» **Task brief**
Report, as a bare number, how many lines in the data contain "give".

───── Information provided ─────

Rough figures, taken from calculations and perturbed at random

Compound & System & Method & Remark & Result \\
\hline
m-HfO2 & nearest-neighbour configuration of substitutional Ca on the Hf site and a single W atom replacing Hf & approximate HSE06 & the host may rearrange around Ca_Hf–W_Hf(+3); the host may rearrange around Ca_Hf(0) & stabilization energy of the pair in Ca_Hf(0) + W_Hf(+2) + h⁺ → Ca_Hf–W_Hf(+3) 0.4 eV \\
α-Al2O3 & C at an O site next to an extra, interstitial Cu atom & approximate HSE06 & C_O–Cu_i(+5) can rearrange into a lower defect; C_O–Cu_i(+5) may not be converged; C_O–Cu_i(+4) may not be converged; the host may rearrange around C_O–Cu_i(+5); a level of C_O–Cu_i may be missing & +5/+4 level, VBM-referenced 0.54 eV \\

─────
───── Information provided ─────

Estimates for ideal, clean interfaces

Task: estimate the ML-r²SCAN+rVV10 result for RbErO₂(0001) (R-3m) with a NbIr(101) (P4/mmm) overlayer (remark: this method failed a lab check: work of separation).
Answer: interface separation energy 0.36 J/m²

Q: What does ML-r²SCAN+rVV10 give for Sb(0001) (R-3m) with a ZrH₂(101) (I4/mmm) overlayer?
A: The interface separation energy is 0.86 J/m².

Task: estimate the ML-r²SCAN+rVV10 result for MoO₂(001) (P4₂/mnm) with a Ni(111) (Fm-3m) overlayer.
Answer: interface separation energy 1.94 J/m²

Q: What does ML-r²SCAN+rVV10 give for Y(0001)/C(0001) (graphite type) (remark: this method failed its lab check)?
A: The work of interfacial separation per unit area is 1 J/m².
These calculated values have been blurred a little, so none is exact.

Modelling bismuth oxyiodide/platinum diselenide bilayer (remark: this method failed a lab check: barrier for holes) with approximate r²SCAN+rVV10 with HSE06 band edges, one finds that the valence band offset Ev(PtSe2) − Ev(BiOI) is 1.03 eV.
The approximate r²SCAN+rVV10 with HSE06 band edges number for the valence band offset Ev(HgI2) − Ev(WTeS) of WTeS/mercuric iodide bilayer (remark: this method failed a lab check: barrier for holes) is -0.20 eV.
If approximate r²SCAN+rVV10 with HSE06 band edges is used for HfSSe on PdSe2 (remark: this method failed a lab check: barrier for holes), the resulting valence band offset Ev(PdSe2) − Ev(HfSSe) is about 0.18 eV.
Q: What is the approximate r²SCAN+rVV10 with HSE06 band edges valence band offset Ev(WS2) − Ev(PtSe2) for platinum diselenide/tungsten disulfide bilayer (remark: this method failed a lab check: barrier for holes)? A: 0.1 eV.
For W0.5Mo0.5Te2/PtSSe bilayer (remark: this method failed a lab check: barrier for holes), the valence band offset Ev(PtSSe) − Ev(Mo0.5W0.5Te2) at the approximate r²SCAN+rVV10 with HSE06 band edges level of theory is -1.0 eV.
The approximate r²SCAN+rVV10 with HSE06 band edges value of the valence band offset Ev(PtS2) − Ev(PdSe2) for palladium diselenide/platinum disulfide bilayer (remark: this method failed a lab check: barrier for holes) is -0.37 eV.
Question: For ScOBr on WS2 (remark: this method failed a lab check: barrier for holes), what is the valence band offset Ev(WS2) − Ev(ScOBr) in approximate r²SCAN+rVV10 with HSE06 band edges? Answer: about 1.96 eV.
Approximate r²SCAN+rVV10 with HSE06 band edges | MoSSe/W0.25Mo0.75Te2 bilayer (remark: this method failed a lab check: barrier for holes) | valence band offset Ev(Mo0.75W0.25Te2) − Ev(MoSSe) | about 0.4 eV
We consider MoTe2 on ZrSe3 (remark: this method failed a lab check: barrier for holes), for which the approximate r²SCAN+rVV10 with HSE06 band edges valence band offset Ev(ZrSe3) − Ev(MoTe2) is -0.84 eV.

─────
───── Information provided ─────

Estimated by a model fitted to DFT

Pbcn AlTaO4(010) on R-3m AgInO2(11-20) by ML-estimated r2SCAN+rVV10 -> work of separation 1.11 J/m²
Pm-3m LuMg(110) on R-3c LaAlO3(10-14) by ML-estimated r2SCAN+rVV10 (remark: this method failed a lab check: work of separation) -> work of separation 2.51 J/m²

─────

» **Solution to the exercise**
2